ASSIGNMENT: In the listing below, which lines contain the string "What"? Copy them all.

• • • • • • •

ML-r2SCAN+rVV10 with HSE06 band edges predicts that Pm-3m ErMg(100) on P-3m1 CaCd2P2(0001) (remark: this method failed a lab check; 4f levels left out) has an electron barrier of 0.57 eV. ML-r2SCAN with HSE06 band edges gives V2C on CdZnTe2(001) (remark: this method failed a lab check) an electron barrier of 0.71 eV.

Predictions of a model fitted to DFT for possibly hypothetical materials (not calculations).

ML-r2SCAN+rVV10 shifted to the HSE06 gap run on N6H12O (Pc, #7) finished: efficiency of an ideal solar cell 0.5 μm thick by direct absorption = 0.0 %
ML-r2SCAN+rVV10 shifted to the HSE06 gap run on AlCrPo3 (Pnma, #62) finished: efficiency of an ideal solar cell 0.5 μm thick by direct absorption = 19.2 %
ML-r2SCAN shifted to the HSE06 gap run on Ca9BHCN4Cl4 (P-1, #2) finished: efficiency of an ideal solar cell 0.5 μm thick by direct absorption = 4.4 %
ML-r2SCAN shifted to the HSE06 gap run on CdSb2O6 (P4_2/mnm, #136) finished: efficiency of an ideal solar cell 0.5 μm thick by direct absorption = 5.0 %
ML-r2SCAN shifted to the HSE06 gap run on Li2MnSe2S (C2/m) finished: efficiency of an ideal solar cell 0.5 μm thick by direct absorption = 16.7 %
ML-r2SCAN+rVV10 shifted to the HSE06 gap run on AuSe2O5 (C2/c, #15) finished: efficiency of an ideal solar cell 0.5 μm thick by direct absorption = 22.1 %
ML-r2SCAN shifted to the HSE06 gap run on Ca6SbP2N (P2_1/c, #14) finished: efficiency of an ideal solar cell 0.5 μm thick by direct absorption = 23.8 %
ML-r2SCAN shifted to the HSE06 gap run on Tl2PbCu(NO2)6 (Fmmm, #69) finished: efficiency of an ideal solar cell 0.5 μm thick by direct absorption = 11.7 %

Learned estimates of DFT results for possibly hypothetical materials.

1. scandium nickel palladium silicide (Sc6Ni12Pd4Si7) in #216: ML-DFT (r2SCAN) Young's modulus 194 GPa
2. Zr2V3Al in R-3m: ML-DFT (r2SCAN) Young's modulus 123 GPa
3. niobium vanadium oxide (NbV2O6) in #2: ML-r2SCAN+U Young's modulus 195 GPa
4. Zr7HfN8 in Fm-3m: ML-DFT (r2SCAN) Young's modulus 406 GPa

Task: estimate the ML-r²SCAN result for hexagonal LaAg2Al3 intermetallic in P6/mmm.
Answer: minimum unscreened plasma energy over polarizations 4.46 eV

Q: What does ML-r²SCAN give for monoclinic Y2Sc2Zr3Ta4C8 in C2/m?
A: The minimum unscreened plasma energy over polarizations is 1.96 eV.

Task: estimate the ML-r²SCAN result for Ca3Al5BRuPt4 in P2/m.
Answer: minimum unscreened plasma energy over polarizations 2.55 eV

Task: estimate the ML-r²SCAN result for tetragonal MgRuAs (magnesium ruthenium arsenide) in P4/nmm.
Answer: minimum unscreened plasma energy over polarizations 2.68 eV

Q: What does ML-r²SCAN give for SrMg2Ga2Al2 in R-3m?
A: The minimum unscreened plasma energy over polarizations is 3.22 eV.

Q: What does ML-r²SCAN give for rhombohedral Mg2Si3In2 in R3m?
A: The minimum unscreened plasma energy over polarizations is 2.53 eV.

Task: estimate the ML-r²SCAN result for hexagonal MnZn5Ag3RuAu2 in P-6m2.
Answer: minimum unscreened plasma energy over polarizations 3.98 eV

Q: What does ML-r²SCAN give for trigonal ZrTi3C2S2 in P3m1?
A: The minimum unscreened plasma energy over polarizations is 2.22 eV.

{"formula": "Fm-3m Ni(100) on F-43m ScNiSb(110)", "xc": "ML-r2SCAN+rVV10", "remark": "this method failed a lab check", "separation work [J/m²]": 3.42}
{"formula": "Pnma YCuS2(100) on R-3c LaAlO3(01-12)", "xc": "ML-r2SCAN+rVV10", "remark": "this method failed a lab check", "separation work [J/m²]": 1.50}
{"formula": "LaNbO4(010) covered by bcc W(110)", "xc": "ML-r2SCAN+rVV10", "remark": "this method failed a lab check", "separation work [J/m²]": 1.49}
{"formula": "Cmc21 Bi2SiO5(110) on Pnma TcP3(100)", "xc": "ML-r2SCAN+rVV10", "remark": "this method failed a lab check", "separation work [J/m²]": 1.04}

• • • • • • •

FINISHED EXERCISE:
Q: What does ML-r²SCAN give for monoclinic Y2Sc2Zr3Ta4C8 in C2/m?
Q: What does ML-r²SCAN give for SrMg2Ga2Al2 in R-3m?
Q: What does ML-r²SCAN give for rhombohedral Mg2Si3In2 in R3m?
Q: What does ML-r²SCAN give for trigonal ZrTi3C2S2 in P3m1?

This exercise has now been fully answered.